• _What to produce_
Please return, with no alterations, the lines below from the very first through the one that contains "Si -4.556 -9.066 -9.597".

[Stored data]
═══

Si 3.651 -9.046 -15.991
Cd -3.01 -5.011 -16.018
Cd 3.597 -4.997 -16.05
Si 0.348 -2.999 -16.004
P 0.337 -11.217 -13.778
P -2.891 -8.861 -13.773
P 0.443 -3.181 -13.752
P 3.754 -8.851 -13.713
P 0.658 -14.878 -13.475
P 0.642 -6.836 -13.507
P 3.952 -5.218 -13.498
P -2.641 -5.208 -13.427
Cd 2.755 -11.094 -13.156
Si -0.523 -13.077 -12.848
Cd -3.787 -11.062 -12.819
Cd -0.523 -8.996 -12.849
Si -3.812 -7.044 -12.844
Si 2.771 -7.018 -12.849
Si -0.474 -5.007 -12.835
Cd -0.468 -1.005 -12.793
P -0.418 -12.85 -10.601
P -3.637 -7.28 -10.603
P 2.898 -7.196 -10.595
P -0.369 -4.863 -10.582
P -3.444 -10.895 -10.274
P -0.2 -9.231 -10.308
P -0.119 -1.158 -10.254
Si -1.306 -11.058 -9.572
Si -4.556 -9.066 -9.597
Cd -1.332 -6.987 -9.562
Cd 5.243 -7.016 -9.585
Cd 1.718 -13.468 -9.508
Si 1.804 -8.768 -9.525
Cd 1.99 -5.007 -9.541
Si -1.068 -3.038 -9.549
P -1.21 -11.228 -7.329
P -4.504 -8.862 -7.344
P 2.07 -8.828 -7.34
P -1.184 -3.192 -7.34
P 1.822 -13.23 -7.031
P -1.492 -6.857 -7.037
P 5.124 -6.842 -7.044
P 1.806 -5.198 -7.016
Si -0.338 -13.054 -6.363
Cd -3.593 -11.055 -6.365
Cd 3.023 -11.04 -6.418
Si -3.629 -7.036 -6.365
Si 2.994 -6.999 -6.356
Cd -0.273 -0.972 -6.378
Cd -0.319 -9.039 -6.348
Si -0.338 -5.04 -6.349
P -0.429 -12.88 -4.129
P -3.739 -7.211 -4.13
P 2.874 -7.216 -4.128
P -0.435 -4.844 -4.12
P -3.956 -10.864 -3.851
P 2.655 -10.858 -3.891
P -0.648 -1.195 -3.864
P -0.649 -9.224 -3.839
Cd 0.49 -15.077 -3.173
Si 0.515 -11.047 -3.21
Si -2.802 -9.038 -3.201
Si 3.819 -9.045 -3.211
Cd 0.494 -7.035 -3.166
Cd -2.823 -5.008 -3.177
Cd 3.8 -5.015 -3.172
Si 0.51 -3.011 -3.201
P 0.427 -11.226 -0.97
P -2.895 -8.853 -0.964
P 3.723 -8.868 -0.968
P 0.412 -3.189 -0.963
P 0.153 -14.894 -0.644
P 0.159 -6.861 -0.639
P -3.153 -5.182 -0.646
P 3.461 -5.196 -0.643
Si 1.297 -13.058 -0.006
Cd -1.946 -11.037 -0.04
Cd -5.256 -9.046 -0.015
Cd 1.366 -9.048 -0.004
Si -2.007 -7.017 -0.015
Si 4.604 -7.033 -0.011
Si 1.297 -5.018 -0.012

One P vacancy (Cd24P47Si24, charge -2, atomic moments summing to 0.4 μB), loosely relaxed in r2SCAN:
95
Lattice="6.6126 -8.0355 0 -6.6126 -8.0355 0 0 0 -19.2029" pbc="T T T"
Cd -1.912 -11.049 -19.195
Cd -5.231 -9.063 -19.2
Cd 1.373 -9.053 -19.172
Si 4.634 -7.033 -19.19
Si 1.315 -5.03 -19.198
P -2.026 -7.22 -16.972
P 1.253 -12.865 -16.946
P 4.603 -7.191 -16.924
P 1.27 -4.83 -16.935
P -5.036 -9.209 -16.654
P -1.715 -2.776 -16.657
P -1.73 -10.863 -16.648
P 1.575 -9.204 -16.62
Cd -2.939 -4.979 -16.118
Si 0.405 -11.03 -15.959
Si -2.897 -9.046 -15.975
Si 3.72 -9.017 -15.955
Cd 0.338 -7.029 -15.962
Cd 3.661 -4.996 -15.963
Si 0.415 -2.984 -15.964
Cd 0.391 -15.071 -15.907
P -2.805 -8.772 -13.757
P 0.497 -11.211 -13.718
P 3.836 -8.812 -13.714
P 0.551 -3.147 -13.724
P -2.539 -5.102 -13.639
P 0.837 -14.837 -13.383
P 0.692 -6.805 -13.443
P 4.03 -5.168 -13.429
Si -0.416 -13.07 -12.79
Cd 2.9 -11.035 -12.793
Si 2.842 -6.993 -12.8
Si -0.468 -4.948 -12.811
Cd -3.681 -10.954 -12.714
Cd -0.457 -9.019 -12.747
Si -3.563 -6.883 -12.701
Cd -0.365 -0.942 -12.739
P 2.865 -7.19 -10.556
P -0.651 -4.965 -10.557
P -0.335 -12.917 -10.544
P 3.11 -10.785 -10.26
P -3.513 -10.997 -10.159
P -0.355 -9.125 -10.194
Cd -2.599 -7.103 -10.155
P -0.025 -1.173 -10.206
Cd 2.067 -13.077 -9.62
Si -1.312 -11.1 -9.626
Si 1.875 -9.004 -9.643
Cd 5.259 -7.074 -9.627
Cd 1.746 -5.091 -9.638
Si -1.291 -2.986 -9.643
Si -4.435 -9.017 -9.459
P 2.018 -8.883 -7.364
P -1.261 -3.21 -7.369
P -1.225 -11.269 -7.348
P -1.635 -6.848 -7.258
P -4.593 -8.96 -7.195
P 5.045 -6.871 -7.054
P 1.72 -5.247 -7.054
P 1.75 -13.309 -7.04
Cd 2.949 -11.103 -6.475
Cd -0.409 -8.964 -6.509
Si -0.378 -13.098 -6.388
Cd -3.609 -11.158 -6.397
Si -3.677 -7.088 -6.372
Si 2.901 -7.054 -6.411
Si -0.447 -5.091 -6.449
Cd -0.375 -1.015 -6.392
P -0.478 -4.872 -4.174
P -0.457 -12.904 -4.133
P -3.732 -7.228 -4.118
P 2.848 -7.236 -4.149
P -3.971 -10.9 -3.851
P 2.632 -10.871 -3.9
P -0.682 -9.246 -3.921
P -0.676 -1.214 -3.85
Cd 0.493 -15.096 -3.199
Si 0.488 -11.056 -3.242
Si -2.812 -9.068 -3.215
Si 3.789 -9.056 -3.212
Cd 0.46 -7.058 -3.219
Cd 3.783 -5.054 -3.178
Cd -2.835 -5.015 -3.185
Si 0.488 -3.05 -3.235
P 0.438 -11.226 -0.985
P -2.868 -8.878 -0.968
P 3.725 -8.862 -0.957
P 0.433 -3.211 -0.98
P 0.176 -14.901 -0.653
P 0.177 -6.867 -0.668
P -3.133 -5.188 -0.642
P 3.481 -5.202 -0.635
Si 1.311 -13.056 -0.004
Si -1.982 -7.036 -0.019
Cd -1.913 -2.991 0

One Cd vacancy (Cd23P48Si24, charge -2), loosely relaxed in r2SCAN:
95
Lattice="6.6126 -8.0355 0 -6.6126 -8.0355 0 0 0 -19.2029" pbc="T T T"
Si 1.302 -13.057 -19.189
Cd -1.935 -11.029 -19.179
Cd -5.243 -9.056 -19.175
Cd 1.371 -9.061 -19.183
Si -2.004 -7.018 -19.177
Si 4.613 -7.032 -19.183
Si 1.301 -5.02 -19.193
Cd -1.941 -2.995 -19.15
P 1.237 -12.869 -16.942
P -2.107 -7.18 -16.916
P 4.533 -7.224 -16.927
P 1.216 -4.842 -16.936
P 1.512 -9.231 -16.654
P -1.782 -10.863 -16.635
P -5.089 -9.227 -16.629
P -1.802 -2.821 -16.613
Cd 0.313 -15.069 -15.973
Si -2.945 -9.048 -15.966
Cd 0.297 -7.061 -15.975
Cd 3.615 -5.011 -15.994
Si 0.341 -3.008 -15.961
Si 0.356 -11.052 -15.931
Si 3.632 -9.039 -15.905
Cd -3.02 -4.978 -15.836
P 0.668 -11.306 -13.74
P 3.573 -9.002 -13.671
P -2.812 -8.869 -13.731
P 0.42 -3.214 -13.724
P 0.643 -6.842 -13.452
P 3.98 -5.214 -13.474
P 0.641 -14.942 -13.441
P -2.776 -5.068 -13.311
Si -0.459 -13.042 -12.874
Cd -0.363 -9.15 -12.855
Si 2.822 -7.062 -12.854
Cd -3.798 -11.062 -12.814
Si -3.775 -7.017 -12.843
Si -0.587 -5.049 -12.822
Cd -0.637 -1.033 -12.825
P -0.405 -12.886 -10.602
P -3.73 -7.208 -10.583
P 2.886 -7.195 -10.588
P -0.411 -4.841 -10.57
P 3.206 -10.832 -10.462
P -3.453 -10.879 -10.261
P -0.132 -9.213 -10.272
P -0.148 -1.193 -10.27
Cd 2.009 -12.959 -9.731
Si -1.277 -11.051 -9.651
Si 2.059 -9.082 -9.667
Cd -1.361 -7.034 -9.653
Cd 5.26 -7.032 -9.662
Si -4.607 -9.041 -9.636
Cd 1.941 -5.033 -9.633
Si -1.341 -3.013 -9.639
P -1.222 -11.238 -7.374
P -4.531 -8.857 -7.361
P 2.092 -8.863 -7.38
P -1.227 -3.206 -7.36
P 1.79 -13.243 -7.111
P -1.518 -6.852 -7.068
P 5.094 -6.849 -7.078
P 1.79 -5.211 -7.054
Si -0.343 -13.067 -6.421
Cd -3.608 -11.064 -6.435
Cd 2.997 -11.07 -6.44
Cd -0.292 -9.029 -6.445
Si -3.659 -7.015 -6.415
Si 2.959 -7.034 -6.406
Si -0.355 -5.031 -6.402
Cd -0.311 -0.995 -6.44
P -0.432 -12.878 -4.164
P -3.746 -7.206 -4.157
P 2.872 -7.217 -4.15
P -0.437 -4.844 -4.146
P -3.962 -10.858 -3.878
P 2.649 -10.862 -3.887
P -0.657 -9.229 -3.888
P -0.656 -1.195 -3.884
Cd 0.486 -15.072 -3.187
Si 0.505 -11.05 -3.223
Si -2.804 -9.031 -3.218
Si 3.81 -9.042 -3.214
Cd 0.488 -7.04 -3.182
Cd -2.817 -5.014 -3.181
Cd 3.799 -5.017 -3.187
Si 0.504 -3.013 -3.216
P 0.419 -11.233 -0.978
P -2.884 -8.852 -0.966
P 3.731 -8.862 -0.968
P 0.415 -3.193 -0.968
P 0.162 -14.898 -0.647
P 0.159 -6.861 -0.641
P -3.144 -5.184 -0.644
P 3.469 -5.192 -0.643

One Cd vacancy (Cd23P48Si24, charge -1, atomic moments summing to 0.5 μB), loosely relaxed in r2SCAN:
95
Lattice="6.6126 -8.0355 0 -6.6126 -8.0355 0 0 0 -19.2029" pbc="T T T"
Cd -1.932 -11.033 -19.188
Cd -5.241 -9.057 -19.186
Si -2.005 -7.017 -19.188
Si 4.609 -7.035 -19.189
Si 1.3 -5.02 -19.199
Cd -1.941 -2.995 -19.168
P 1.23 -12.88 -16.953
P -2.1 -7.189 -16.921
P 4.532 -7.221 -16.925
P 1.212 -4.838 -16.94
P 1.511 -9.219 -16.668
P -1.777 -10.867 -16.631
P -5.086 -9.23 -16.632
P -1.804 -2.813 -16.622
Cd 0.311 -15.079 -15.988
Si 0.373 -11.048 -15.971
Si -2.943 -9.05 -15.974
Cd 0.297 -7.054 -15.988
Cd 3.607 -5.01 -16.012
Si 0.339 -3.006 -15.971
Si 3.626 -9.038 -15.918
Cd -3.017 -4.975 -15.908
P 0.632 -11.283 -13.755
P 3.559 -8.965 -13.671
P -2.802 -8.868 -13.736
P 0.419 -3.193 -13.726
P 0.617 -6.812 -13.462
P 3.987 -5.191 -13.489
P 0.622 -14.961 -13.449
P -2.773 -5.135 -13.372
Si -0.445 -13.057 -12.851
Cd -3.803 -11.051 -12.801
Cd -0.365 -9.115 -12.826
Si -3.806 -7.054 -12.807
Si 2.811 -7.023 -12.839
Si -0.577 -5.004 -12.788
Cd -0.645 -1.047 -12.799
P -0.402 -12.886 -10.591
P -3.73 -7.209 -10.558
P 2.888 -7.187 -10.586
P 3.217 -10.855 -10.453
P -0.408 -4.839 -10.549
P -3.453 -10.88 -10.26
P -0.135 -9.213 -10.269
P -0.151 -1.19 -10.261
Cd 2.001 -12.969 -9.696
Si 2.058 -9.079 -9.682
Si -1.279 -11.053 -9.641
Si -4.608 -9.048 -9.62
Cd -1.356 -7.034 -9.63
Cd 5.261 -7.03 -9.647
Cd 1.95 -5.03 -9.614
Si -1.329 -3.011 -9.615
P -1.219 -11.239 -7.37
P -4.527 -8.861 -7.354
P 2.101 -8.871 -7.398
P -1.228 -3.204 -7.345
P 1.795 -13.243 -7.1
P -1.512 -6.857 -7.06
P 5.1 -6.851 -7.076
P 1.794 -5.214 -7.05
Si -0.341 -13.069 -6.417
Cd -3.604 -11.067 -6.424
Cd 2.996 -11.07 -6.427
Cd -0.284 -9.034 -6.442
Si -3.655 -7.019 -6.409
Si 2.964 -7.04 -6.411
Si -0.351 -5.035 -6.398
Cd -0.306 -0.993 -6.429
P -0.432 -12.88 -4.163
P -3.744 -7.208 -4.153
P 2.872 -7.223 -4.156
P -0.434 -4.845 -4.146
P -3.958 -10.861 -3.873
P 2.65 -10.865 -3.882
P -0.654 -9.229 -3.888
P -0.654 -1.196 -3.88
Cd 0.486 -15.073 -3.19
Si 0.504 -11.05 -3.227
Si -2.8 -9.033 -3.219
Si 3.812 -9.044 -3.219
Cd 0.49 -7.041 -3.186
Cd -2.815 -5.015 -3.185
Cd 3.799 -5.023 -3.19
Si 0.507 -3.013 -3.217
P 0.418 -11.235 -0.982
P -2.882 -8.855 -0.964
P 3.73 -8.864 -0.97
P 0.416 -3.194 -0.968
P 0.159 -14.903 -0.647
P 0.158 -6.861 -0.643
P -3.145 -5.184 -0.646
P 3.468 -5.193 -0.641
Si 1.3 -13.061 -0.002
Cd 1.369 -9.059 -0.004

═══

• _Finished exercise_
Si 3.651 -9.046 -15.991
Cd -3.01 -5.011 -16.018
Cd 3.597 -4.997 -16.05
Si 0.348 -2.999 -16.004
P 0.337 -11.217 -13.778
P -2.891 -8.861 -13.773
P 0.443 -3.181 -13.752
P 3.754 -8.851 -13.713
P 0.658 -14.878 -13.475
P 0.642 -6.836 -13.507
P 3.952 -5.218 -13.498
P -2.641 -5.208 -13.427
Cd 2.755 -11.094 -13.156
Si -0.523 -13.077 -12.848
Cd -3.787 -11.062 -12.819
Cd -0.523 -8.996 -12.849
Si -3.812 -7.044 -12.844
Si 2.771 -7.018 -12.849
Si -0.474 -5.007 -12.835
Cd -0.468 -1.005 -12.793
P -0.418 -12.85 -10.601
P -3.637 -7.28 -10.603
P 2.898 -7.196 -10.595
P -0.369 -4.863 -10.582
P -3.444 -10.895 -10.274
P -0.2 -9.231 -10.308
P -0.119 -1.158 -10.254
Si -1.306 -11.058 -9.572
Si -4.556 -9.066 -9.597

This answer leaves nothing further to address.